Brief: Find the line with "DFT-HSE06 predicts that" in the entries below. Repeat it, every following line, and the line with "DFT-r2SCAN predicts that", exactly and with nothing added.

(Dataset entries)
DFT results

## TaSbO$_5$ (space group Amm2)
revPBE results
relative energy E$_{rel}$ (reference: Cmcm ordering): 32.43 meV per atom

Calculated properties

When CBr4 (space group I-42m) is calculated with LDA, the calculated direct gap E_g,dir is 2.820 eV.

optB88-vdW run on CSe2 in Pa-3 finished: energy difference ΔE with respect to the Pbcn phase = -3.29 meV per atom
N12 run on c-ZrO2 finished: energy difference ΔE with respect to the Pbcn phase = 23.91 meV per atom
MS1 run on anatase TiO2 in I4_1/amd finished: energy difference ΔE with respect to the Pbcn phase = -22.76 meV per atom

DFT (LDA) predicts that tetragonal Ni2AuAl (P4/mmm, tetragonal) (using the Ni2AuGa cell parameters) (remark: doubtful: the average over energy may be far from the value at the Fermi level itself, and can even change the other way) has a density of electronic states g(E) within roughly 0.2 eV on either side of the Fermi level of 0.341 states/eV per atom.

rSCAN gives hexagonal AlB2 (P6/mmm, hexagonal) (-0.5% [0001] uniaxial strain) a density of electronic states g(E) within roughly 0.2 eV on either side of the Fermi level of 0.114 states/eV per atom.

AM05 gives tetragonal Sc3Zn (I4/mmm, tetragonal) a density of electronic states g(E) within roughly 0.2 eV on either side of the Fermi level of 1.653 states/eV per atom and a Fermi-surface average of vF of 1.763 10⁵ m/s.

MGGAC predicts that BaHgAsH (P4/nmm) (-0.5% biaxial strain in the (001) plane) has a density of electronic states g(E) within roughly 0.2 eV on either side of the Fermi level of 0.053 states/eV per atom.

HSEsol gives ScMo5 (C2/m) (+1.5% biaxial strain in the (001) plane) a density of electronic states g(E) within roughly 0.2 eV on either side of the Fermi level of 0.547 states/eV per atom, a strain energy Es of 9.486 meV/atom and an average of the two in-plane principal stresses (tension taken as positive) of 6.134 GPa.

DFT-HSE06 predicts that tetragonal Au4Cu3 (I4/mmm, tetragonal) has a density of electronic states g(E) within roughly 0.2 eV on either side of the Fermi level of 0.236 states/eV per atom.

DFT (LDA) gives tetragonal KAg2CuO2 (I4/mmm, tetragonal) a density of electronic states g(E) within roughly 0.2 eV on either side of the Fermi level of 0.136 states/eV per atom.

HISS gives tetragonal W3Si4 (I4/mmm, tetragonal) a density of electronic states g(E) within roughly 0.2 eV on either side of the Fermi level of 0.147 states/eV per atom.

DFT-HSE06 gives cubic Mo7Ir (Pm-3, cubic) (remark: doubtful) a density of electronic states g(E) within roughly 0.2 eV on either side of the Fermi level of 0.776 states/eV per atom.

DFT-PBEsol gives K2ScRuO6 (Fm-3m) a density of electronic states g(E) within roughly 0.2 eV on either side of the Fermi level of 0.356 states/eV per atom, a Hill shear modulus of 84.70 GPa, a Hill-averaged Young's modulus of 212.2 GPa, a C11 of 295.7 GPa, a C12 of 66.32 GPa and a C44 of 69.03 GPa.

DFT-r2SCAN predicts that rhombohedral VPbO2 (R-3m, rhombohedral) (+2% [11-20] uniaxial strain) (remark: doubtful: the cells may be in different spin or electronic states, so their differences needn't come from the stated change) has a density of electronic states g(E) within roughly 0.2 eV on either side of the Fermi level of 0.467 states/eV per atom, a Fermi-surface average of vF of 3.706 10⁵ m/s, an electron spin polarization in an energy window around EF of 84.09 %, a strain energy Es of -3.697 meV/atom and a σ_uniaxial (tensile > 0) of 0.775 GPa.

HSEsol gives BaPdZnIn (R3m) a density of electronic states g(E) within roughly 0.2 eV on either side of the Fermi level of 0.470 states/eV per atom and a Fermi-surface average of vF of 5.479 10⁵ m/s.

Task result:
DFT-HSE06 predicts that tetragonal Au4Cu3 (I4/mmm, tetragonal) has a density of electronic states g(E) within roughly 0.2 eV on either side of the Fermi level of 0.236 states/eV per atom.

DFT (LDA) gives tetragonal KAg2CuO2 (I4/mmm, tetragonal) a density of electronic states g(E) within roughly 0.2 eV on either side of the Fermi level of 0.136 states/eV per atom.

HISS gives tetragonal W3Si4 (I4/mmm, tetragonal) a density of electronic states g(E) within roughly 0.2 eV on either side of the Fermi level of 0.147 states/eV per atom.

DFT-HSE06 gives cubic Mo7Ir (Pm-3, cubic) (remark: doubtful) a density of electronic states g(E) within roughly 0.2 eV on either side of the Fermi level of 0.776 states/eV per atom.

DFT-PBEsol gives K2ScRuO6 (Fm-3m) a density of electronic states g(E) within roughly 0.2 eV on either side of the Fermi level of 0.356 states/eV per atom, a Hill shear modulus of 84.70 GPa, a Hill-averaged Young's modulus of 212.2 GPa, a C11 of 295.7 GPa, a C12 of 66.32 GPa and a C44 of 69.03 GPa.

DFT-r2SCAN predicts that rhombohedral VPbO2 (R-3m, rhombohedral) (+2% [11-20] uniaxial strain) (remark: doubtful: the cells may be in different spin or electronic states, so their differences needn't come from the stated change) has a density of electronic states g(E) within roughly 0.2 eV on either side of the Fermi level of 0.467 states/eV per atom, a Fermi-surface average of vF of 3.706 10⁵ m/s, an electron spin polarization in an energy window around EF of 84.09 %, a strain energy Es of -3.697 meV/atom and a σ_uniaxial (tensile > 0) of 0.775 GPa.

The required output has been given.